WHAT IS REQUIRED: Each line below needs to be repeated precisely as it is.

TASK DATA:
| compound | symmetry | theory | Ta 5d orbital occupancy per atom | occupied Ta 5d band center relative to the Fermi level [eV] | Mn 3d orbital occupancy per atom | occupied Mn 3d band center relative to the Fermi level [eV] | Si 3p orbital occupancy per atom | occupied Si 3p band center relative to the Fermi level [eV] |
|---|---|---|---|---|---|---|---|---|
| Mn3Ta2Si | No. 194 | r²SCAN | 4.1 | -2.41 | 5.9 | -2.01 | 3.1 | -4.14 |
Calculated properties

crystal	space group	method	remark	ratio of bulk modulus to shear modulus	longitudinal sound velocity [km/s]	transverse sound velocity [km/s]	average sound speed v_avg [km/s]	θ_D [K]	minimum lattice thermal conductivity [W/m·K]
Fe3Ir8	C2/m	DFT-r2SCAN	metallic, and in good metals electrons carry most of the heat	1.85	5.27	2.95	3.28	408	1.1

SOLUTION TO THIS TASK:
| compound | symmetry | theory | Ta 5d orbital occupancy per atom | occupied Ta 5d band center relative to the Fermi level [eV] | Mn 3d orbital occupancy per atom | occupied Mn 3d band center relative to the Fermi level [eV] | Si 3p orbital occupancy per atom | occupied Si 3p band center relative to the Fermi level [eV] |
|---|---|---|---|---|---|---|---|---|
| Mn3Ta2Si | No. 194 | r²SCAN | 4.1 | -2.41 | 5.9 | -2.01 | 3.1 | -4.14 |
Calculated properties

crystal	space group	method	remark	ratio of bulk modulus to shear modulus	longitudinal sound velocity [km/s]	transverse sound velocity [km/s]	average sound speed v_avg [km/s]	θ_D [K]	minimum lattice thermal conductivity [W/m·K]
Fe3Ir8	C2/m	DFT-r2SCAN	metallic, and in good metals electrons carry most of the heat	1.85	5.27	2.95	3.28	408	1.1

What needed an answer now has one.